▶ [Task description] Look over the listing below and report how many of its lines contain the string "edges", with no other words.
++++ Records provided
{"formula": "gas-phase abstraction Pt(acac)2 + OH → Pt(CH3C(O)CHC(CH2)O)(acac) + H2O", "case": "acac: acetylacetonate", "xc": "transition-state theory with Eckart tunneling on PW6B95-D3(BJ)//ωB97X-D3(BJ)", "remark": "not checked against measurements", "log10 of the high-pressure-limit rate constant (cm³ molecule⁻¹ s⁻¹) at 100 °C": -11.1, "log10 of the high-pressure-limit rate constant (cm³ molecule⁻¹ s⁻¹) at 200 °C": -11.4, "log10 of the high-pressure-limit rate constant (cm³ molecule⁻¹ s⁻¹) at 300 °C": -11.6, "log10 of the high-pressure-limit rate constant (cm³ molecule⁻¹ s⁻¹) at 400 °C": -11.6}
{"formula": "Co", "sg": "P63/mmc, No. 194", "case": "substitutional Sc solute on the Co site at the core of a basal-slip ⟨a⟩ edge dislocation, 1/3⟨11-20⟩(0001) slip system, line direction ξ = ⟨1-100⟩, 1 defect per 8.7 Å of line length", "xc": "RPBE", "remark": "the same calculation in r2SCAN missed its lab check in other metals", "defect–dislocation binding energy, positive for attraction [eV]": 0.80}
{"formula": "amorphous Ga2O3 (a-Ga2O3)", "case": "Ga atom (with a share of the trapped electrons; neighbours O at 1.86, 1.92 and 1.96 Å; nearest metal Ga at 2.49 Å; 1.59 Å from the defect) at an O vacancy (charge 0; the missing O was bonded to 3 Ga; nearest metals Ga at 1.6 Å, Ga at 1.6 Å, Ga at 1.9 Å, Ga at 3.4 Å and Ga at 3.5 Å)", "xc": "HSE06 ΔSCF on r2SCAN geometries", "remark": "not checked against measurements; a learned potential made the glass", "ΔE_B(Ga 2p) with respect to the pristine-film Ga average [eV]": 0.02}
{"formula": "HfO2(-111) (monoclinic, hydroxylated, 2.3 terminal OH nm⁻² + 2.3 bridging OH nm⁻²)", "case": "surface O atom (bonded to 2 Hf, and to C of the adsorbate; 0.8 Å below the adsorbate-free surface's top heavy atom) beside intact adsorbed CF3COOH, at a coverage of 0.76/nm²", "xc": "r2SCAN+rVV10", "remark": "at best metastable, as a reacted form is lower; a bond of the surface opens", "O-Hf bond length (min) [Å]": 2.16, "longest O-Hf bond distance [Å]": 2.19, "O–C bond length to the adsorbate [Å]": 1.42}
{"formula": "gas-phase reaction HfCpCl3 + Si(OOH)(OSiH3)3 → Hf(OOSi(OSiH3)3)Cl3 + CpH", "case": "second reactant: a molecular model of a hydroperoxide; surface modeled: silica", "xc": "ωB97X-D3(BJ)", "remark": "the new group bends back onto the metal, which a surface may not allow", "reaction entropy ΔS_r (298 K, 1 bar) [J/(mol K)]": -52.0, "change in zero-point energy on reaction [kJ mol⁻¹]": -3.1}
{"formula": "amorphous Si3N4 with 4.3 NH2 and 4.3 NH per nm²", "case": "RuO4 adsorbed on a full inhibitor layer of acetylacetone (enol) (bound by Hacac + NH2* → C5H7O2* + NH3; 3.4 per nm²), less one molecule per cell,, 1.16 nm² cell", "xc": "transition-state theory on HSE06-D3(BJ)//r2SCAN+rVV10", "remark": "not checked against measurements; one patch of a glass that a learned potential made; the slab has a lower form; with estimated vibrations", "k_B T² d ln k_des/dT for molecular desorption at 250 °C [eV]": 0.38, "log10(k_des/s⁻¹) for molecular desorption at 150 °C": 10.9, "log10(k_des/s⁻¹) for molecular desorption at 250 °C": 11.8, "log10(k_des/s⁻¹) for molecular desorption at 350 °C": 12.3}
{"formula": "LuNi2Ge2", "sg": "I4/mmm, No. 139", "xc": "r2SCAN + Boltzmann transport", "remark": "this method missed its lab check", "electron-phonon resistivity at 673 K along [100] [μΩ cm]": 67.5, "phonon-limited electrical resistivity along c at 673 K [μΩ cm]": 34.5, "direction-averaged phonon-limited resistivity at 673 K [μΩ cm]": 51.2}
{"formula": "reaction Mo(N(CH3)2)(NH)* + H* → Mo(NH)* + HN(CH3)2* on Mo/N-terminated β-Mo2N(001)", "xc": "harmonic transition-state theory on optB88-vdW//rev-vdW-DF2", "remark": "the same calculation in rev-vdW-DF2 missed its lab check on barriers; the saddle is only one stage's, and another may be higher; a much lower path may exist; DFT didn't follow the whole path", "log10 of the forward reaction rate per site in s⁻¹ at unit coverages and 200 °C": -8.9, "log10 of the forward reaction rate per site in s⁻¹ at unit coverages and 300 °C": -5.0, "log10 of the forward reaction rate per site in s⁻¹ at unit coverages and 400 °C": -2.3}
{"formula": "missing oxygen atom in a low-density amorphous InGaZnO4 network of 5.24 g/cm³", "xc": "HSE06 hybrid DFT", "remark": "a learned potential made the glass; not checked against measurements", "standard deviation over sites of the lowest single-hop vacancy migration barrier, charge +2 [eV]": 0.30}
{"formula": "the gas-phase dissociation B(OiPr) → B + OiPr", "xc": "r2SCAN-D4//ωB97X-D3(BJ)", "remark": "not checked against measurements", "bond dissociation energy at 0 K [eV]": 6.14}
{"formula": "otherwise clean GaSb(110) surface", "case": "reaction H* → H(g) (desorption of a radical) at a surface Ga atom, one Sb neighbor left uncapped, A_cell = 1.58 nm²", "xc": "r2SCAN+rVV10", "length of the Ga-H bond before it breaks [Å]": 1.56}
{"formula": "CH3CHCH2 adsorbate on the N/Ti-terminated TiN(100) facet", "xc": "detailed balance with unit sticking on rev-vdW-DF2", "remark": "this method missed its lab check on binding energies", "common logarithm of the desorption rate coefficient k_des in s⁻¹ at 200 °C": 11.4, "common logarithm of the desorption rate coefficient k_des in s⁻¹ at 300 °C": 12.2, "common logarithm of the desorption rate coefficient k_des in s⁻¹ at 400 °C": 12.7}
{"formula": "H/Si(001)-(2×1) (fully covered apart from the reacting sites)", "case": "band of the symmetric Si-H stretch of SiH3 bonded to Si (one mode per cell) at the reacting site after the step Si2H6(g) → Si2H5* + H* (at the two atoms of one dimer (bare Si and bare Ge)), computational cell 2.4 nm² in area", "xc": "r2SCAN+rVV10", "remark": "not checked against measurements; this method's intensities are noisy on Si and Ge, and weak ones by twofold or more; the product may have lower forms", "surface-normal component of the infrared intensity per cell [km/mol]": 0.2}
{"formula": "TaI2* + H* → TaI* + HI* on the N-terminated ε-TaN(10-11) surface", "xc": "harmonic transition-state theory on RPBE//rev-vdW-DF2", "remark": "no saddle, and the path may rise further", "log10 of the forward reaction rate per site in s⁻¹ at unit coverages and 200 °C": -13.2, "log10 of the forward reaction rate per site in s⁻¹ at unit coverages and 300 °C": -8.5, "log10 of the forward reaction rate per site in s⁻¹ at unit coverages and 400 °C": -5.2, "log10 of the site-normalized backward rate constant in s⁻¹ at unit coverages, 300 °C": 7.9}
{"formula": "initially bare bixbyite In2O3(111), after replacing 3.4 O per nm² by 2 F each", "case": "1.78 nm² cell", "xc": "r2SCAN+rVV10", "remark": "a rebuilt layer, which a real surface needn't reach; from a provisional projection", "⟨ICOHP⟩ of intact In–O back bonds, before modification, surface In sites taking up 1 added F [eV]": -3.49, "bond-averaged ICOHP for intact back bonds from surface In with 1 added F to neighboring O, after modification [eV]": -3.65}
{"formula": "cleavage of adsorbed AlH(hfac) into surface-bound AlH and hexafluoroacetylacetonate fragments on Ru(0001)", "case": "hfac: hexafluoroacetylacetonate", "xc": "rev-vdW-DF2", "remark": "this method missed its lab check", "reaction barrier measured from the adsorbed reactant [eV]": 1.24}
{"formula": "the reaction AlHCl2* → AlCl2* + H* on Al-terminated θ-CuAl2(001)", "xc": "harmonic transition-state theory on r2SCAN+rVV10//rev-vdW-DF2", "remark": "the same calculation in rev-vdW-DF2 missed its lab check on barriers", "log10 of the forward rate constant in s⁻¹ at 200 °C": 8.2, "log10 of the forward rate constant in s⁻¹ at 300 °C": 9.1, "log10 of the forward rate constant in s⁻¹ at 400 °C": 9.7, "log10 of the site-normalized backward rate constant in s⁻¹ at unit coverages, 300 °C": 11.3, "log₁₀ of the surface reaction probability per collision from the gas phase at 300 °C": 0.0}
{"formula": "α-cristobalite SiO2(101) with 4.9 Q3 silanols (single Si-OH) per nm²", "case": "reaction O-SiMe3* + SiH2Cl2 → O-SiH2Cl* + SiMe3Cl (inhibitor's displacement; following O-H* + SiMe3(NMe2) → O-SiMe3* + HNMe2; the grafted Si is bonded to one O of the surface), slab model with a 1.63 nm² lateral cell", "xc": "HSE06-D3(BJ)//r2SCAN+rVV10", "remark": "not checked against measurements; other bonds change too", "reaction energy from separated reactants to separated products [eV]": 0.10, "E(adsorbed products) − E(separated reactants), before desorption [eV]": -0.35, "desorption energy of the volatile product [eV]": 0.45}
{"formula": "reaction H2O + Zn(OH)(OSn(OH)3)(H2O)2 → Sn(OH)4 + Zn(OH)2(H2O)2 in water", "case": "pure water as a continuum only, non-dissociated solutes at 1 mol/L", "xc": "r2SCAN-D4/SMD//B3LYP-D4", "remark": "checked against only a few measurements", "G(products) − G(reactants) at 25 °C [kJ mol⁻¹]": 3.6}
{"formula": "gas-phase reaction NiCl2(CO) → NiCl2 + CO", "xc": "ωB97M(2)//PBE0-D3(BJ)", "remark": "this method missed its lab check; a ground state's spin is unsure", "bond dissociation enthalpy at 298 K [kJ mol⁻¹]": 62.1}
{"formula": "Mg/Ta co-substituted wurtzite AlN with cation-site fractions of 16.7% Mg and 8.33% Ta", "case": "(0001)-oriented film at 0% biaxial strain, single Al36Mg8Ta4N48 special quasirandom structure", "xc": "r2SCAN+rVV10", "remark": "this method missed its lab check", "squared thickness-mode coupling factor k_t² [%]": 11.2}
{"formula": "SiGe (space group F-43m) doped with 7.3×10²⁰ cm⁻³ Bi occupying 3.12% of the Si sublattice", "case": "ordered alloy, periodic dopants in charge state q = 0, undoped lattice parameters from r2SCAN, w/o SOC", "xc": "HSE06 on r2SCAN geometries", "remark": "this method missed its lab check", "computed doped-minus-undoped band gap difference using the host-like band edges [eV]": -0.074}
{"formula": "AlN", "case": "carbon-on-aluminum substitution (C_{Al}), charge 0, spin 1/2, about Cs symmetry, nucleus: Al with 4 N at 1.87 to 1.94 Å, 2.62 Å from the atom with the most spin, mean of 2 alike", "xc": "r2SCAN on HSE06 geometries", "²⁷Al quadrupolar coupling constant [MHz]": 3.73, "Voronoi atomic spin population ρ [electrons]": 0.026}
{"formula": "hydrogenated amorphous silicon, with 10% H (modelled as H12Si108)", "case": "reaction Si-Si + NH3 → Si-NH2 + H-Si of one molecule with one Si-Si bond, at one 2.49 Å bond picked for a low transition state, with the attacked Si bonded to 4 Si, and the leaving Si to 4 Si at angles of 82°, 111° and 132° to the bond", "xc": "rev-vdW-DF2 on r2SCAN+rVV10 geometries", "remark": "not checked against measurements; a learned potential made the glass; some cells of the glass have a lower form", "energy of the pre-reaction complex relative to the gas-phase molecule and the bare glass [eV]": 0.00}
{"formula": "H/Si0.5Ge0.5(100)-(2×1) with 1 H on every dimer atom", "case": "reaction Si-H* + AlMe3 → Si-AlMe2* + CH4 (ligand exchange on a hydrogen-ended surface), slab model with a 1.22 nm² lateral cell", "xc": "transition-state theory on rev-vdW-DF2//r2SCAN+rVV10", "remark": "not checked against measurements; one random arrangement of the alloy", "common logarithm of the barrier-crossing frequency per free site, in s⁻¹, from the gas at 1 Torr and 100 °C": -6.1, "common logarithm of the barrier-crossing frequency per free site, in s⁻¹, from the gas at 1 Torr and 200 °C": -4.7, "common logarithm of the barrier-crossing frequency per free site, in s⁻¹, from the gas at 1 Torr and 300 °C": -3.8, "common logarithm of the barrier-crossing frequency per free site, in s⁻¹, from the gas at 1 Torr and 400 °C": -3.1, "log10 of the rate constant in s⁻¹ from the adsorbed state at 100 °C": 0.6, "log10 of the rate constant in s⁻¹ from the adsorbed state at 200 °C": 3.1}
{"formula": "aqueous equilibrium [Ce(NH2OH)(H2O)7]³⁺ ⇌ [Ce(NH2O)(H2O)6]²⁺ + H2O + H⁺", "case": "ligand, in any protonation state: hydroxylamine", "xc": "ωB97M-V/SMD//B3LYP-D4 with 12 explicit outer waters", "remark": "this method missed its lab check; the method's mean absolute error on like measurements is 1.6 log units", "−log₁₀ K_a (T = 25 °C)": 7.3, "standard-state reaction Gibbs free energy (25 °C) [kJ mol⁻¹]": 41.7}
{"formula": "added Ru atom in a-Y2Si2O7", "case": "charge state +2, E_F at midgap, averaged over the lowest-energy site of each cell", "xc": "PBEsol on r2SCAN geometries", "remark": "not checked against measurements; a learned potential made the glass", "heat of solution relative to bulk Ru [eV]": 3.84, "E_sol (ref. free Ru atom) [eV]": -3.93}
{"formula": "Si2N2O", "sg": "Cmc21, No. 36", "case": "defect pair of a nitrogen monovacancy and a fluorine-on-oxygen substitution (V_{N}–F_{O}), charge -2, atom: F with 1 Si at 1.71 Å, part of the defect", "xc": "r2SCAN meta-GGA", "F Bader charge q (ground state) [e]": -0.89}
{"formula": "gaseous TiCl(OMe)2", "case": "name: chlorodimethoxotitanium", "xc": "binary-encounter-Bethe (BEB) theory on Hartree-Fock orbitals with an ωB97M-V threshold", "remark": "not checked against measurements; Hartree-Fock's electronic state may differ from DFT's", "electron-impact ionization rate constant (Maxwellian EEDF, T_e = 2 eV) [m³/s]": 7.4e-16, "electron-impact ionization rate constant (Maxwellian EEDF, T_e = 3 eV) [m³/s]": 4.4e-15, "electron-impact ionization rate constant (Maxwellian EEDF, T_e = 5 eV) [m³/s]": 2.4e-14, "electron-impact ionization rate constant (Maxwellian EEDF, T_e = 10 eV) [m³/s]": 1.1e-13}
{"formula": "carbon-doped oxide (SiCOH) with two CH3 for every three Si (amorphous Si27C18O45H54 model)", "case": "one NO molecule, bottleneck geometry for a single cell: centre to nearest atom of the empty glass 1.74 Å, shortest guest–glass separation O···H 2.51 Å", "xc": "transition-state theory on r2SCAN+rVV10", "remark": "not checked against measurements; the glass is a bond-switching model; the search can miss sites where the gas takes an electron or reacts; what the saddle joins is unconfirmed; the top is approximate, as no saddle converged; uncertain by an order of magnitude or more; a real film may be far more permeable", "decadic logarithm of the gas permeability coefficient in mol·m⁻¹·s⁻¹·Pa⁻¹ for that cell at infinite dilution and 25 °C": -13.3, "decadic logarithm of the gas permeability coefficient in mol·m⁻¹·s⁻¹·Pa⁻¹ for that cell at infinite dilution and 200 °C": -13.6, "decadic logarithm of the gas permeability coefficient in mol·m⁻¹·s⁻¹·Pa⁻¹ for that cell at infinite dilution and 400 °C": -13.7}
{"formula": "MgAl2O4 spinel", "sg": "Fd-3m", "case": "Cu on Mg's site", "xc": "r2SCAN with HSE06 band edges", "remark": "such peaks were too low in GaN; this method missed its lab check on levels", "PL peak position for radiative hole capture by the -1 charge state [eV]": 3.13}
{"formula": "Si_3≡Si• defect near the interface of the Al-doped HfO2/SiO2/Si(001) stack", "case": "0.7 Å from the bottom SiO2/Si(001) interface (interface 4), on the Si side", "xc": "r2SCAN meta-GGA", "remark": "one site in one model; one charge is only metastable; the same calculation in HSE06 failed its lab check", "+1/0 trap level above the silicon valence band edge [eV]": -0.15}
++++++++
▶ [Answer space] 2